**INSTRUCTIONS FOR THE TASK**.
An exact copy of all the data is the expected answer.

▬▬▬

Simulation summary

Crystal, Symmetry, Case, Method, Remark, Result, measured
Ag3Ni5, "Fmmm, No. 69", -2.4% [100] uniaxial strain, PBEsol+DMFT, -, calculated energy gap 0.00 eV, -
RuSe4, "C2/m, No. 12", -, r²SCAN+D3(BJ), -, avg. 1NN shell distance (Se site) 2.425 angstrom, -
WFeO4Cl, "Pmmn, No. 59", uudd state, r²SCAN+rVV10, -, highest spin magnetic moment among all atomic sites 4.071 Bohr magnetons; energy referenced to the calculation started from parallel spins -8.245 meV per Fe atom, -
BiLa4S7, "P-4m2, No. 115", pressurized to 2 GPa, DFT (PBEsol), -, DOS near E_F (about ±0.4 eV) 0.216 states/eV per atom, -
Li3TaNb2Co3Al3, P1, -, DFT (PBEsol), -, volume 13.3 Å³ per atom, -
Heusler Fe2TiGe, -, -, HSEsol, -, calculated energy gap 1.68 eV, -
γ′-AlNi3, "Pm-3m, No. 221", -, DFT (LDA), "doubtful: the run may have ended in a false, metastable or unconverged electronic or spin state", net magnetic moment μ 0.00 μB/atom, saturation moment per atom = 0.0575 μB (L12)
Ba4Hf3O10, I4/mmm, -1% uniaxial strain along [001], DFT (r2SCAN), -, electron effective mass 0.51 m0, -
MnMg4Se4Te, "I-4, No. 82", -, TM, -, highest spin magnetic moment among all atomic sites 4.346 Bohr magnetons, -
Ga2Al5As2Sb5, R3m, -, DFT (r2SCAN), -, volume 27.4 Å³ per atom, -
Co4EuSb3, "P4/mmm, No. 123", -, MACE-MPA-0 (machine-learned potential), -, volume 18.9 Å³ per atom, -
beta-cristobalite SiO2, "I-42d, No. 122", "under biaxial strain of +2.4% in the (100) plane, other dimensions fixed", DD-r²SCANH, -, calculated energy gap 10.36 eV, unstrained SiO2 (phase not stated): band gap = 9.0 eV (300 K)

▬▬▬

**ANSWER TO THIS PROBLEM**.
Simulation summary

Crystal, Symmetry, Case, Method, Remark, Result, measured
Ag3Ni5, "Fmmm, No. 69", -2.4% [100] uniaxial strain, PBEsol+DMFT, -, calculated energy gap 0.00 eV, -
RuSe4, "C2/m, No. 12", -, r²SCAN+D3(BJ), -, avg. 1NN shell distance (Se site) 2.425 angstrom, -
WFeO4Cl, "Pmmn, No. 59", uudd state, r²SCAN+rVV10, -, highest spin magnetic moment among all atomic sites 4.071 Bohr magnetons; energy referenced to the calculation started from parallel spins -8.245 meV per Fe atom, -
BiLa4S7, "P-4m2, No. 115", pressurized to 2 GPa, DFT (PBEsol), -, DOS near E_F (about ±0.4 eV) 0.216 states/eV per atom, -
Li3TaNb2Co3Al3, P1, -, DFT (PBEsol), -, volume 13.3 Å³ per atom, -
Heusler Fe2TiGe, -, -, HSEsol, -, calculated energy gap 1.68 eV, -
γ′-AlNi3, "Pm-3m, No. 221", -, DFT (LDA), "doubtful: the run may have ended in a false, metastable or unconverged electronic or spin state", net magnetic moment μ 0.00 μB/atom, saturation moment per atom = 0.0575 μB (L12)
Ba4Hf3O10, I4/mmm, -1% uniaxial strain along [001], DFT (r2SCAN), -, electron effective mass 0.51 m0, -
MnMg4Se4Te, "I-4, No. 82", -, TM, -, highest spin magnetic moment among all atomic sites 4.346 Bohr magnetons, -
Ga2Al5As2Sb5, R3m, -, DFT (r2SCAN), -, volume 27.4 Å³ per atom, -
Co4EuSb3, "P4/mmm, No. 123", -, MACE-MPA-0 (machine-learned potential), -, volume 18.9 Å³ per atom, -
beta-cristobalite SiO2, "I-42d, No. 122", "under biaxial strain of +2.4% in the (100) plane, other dimensions fixed", DD-r²SCANH, -, calculated energy gap 10.36 eV, unstrained SiO2 (phase not stated): band gap = 9.0 eV (300 K)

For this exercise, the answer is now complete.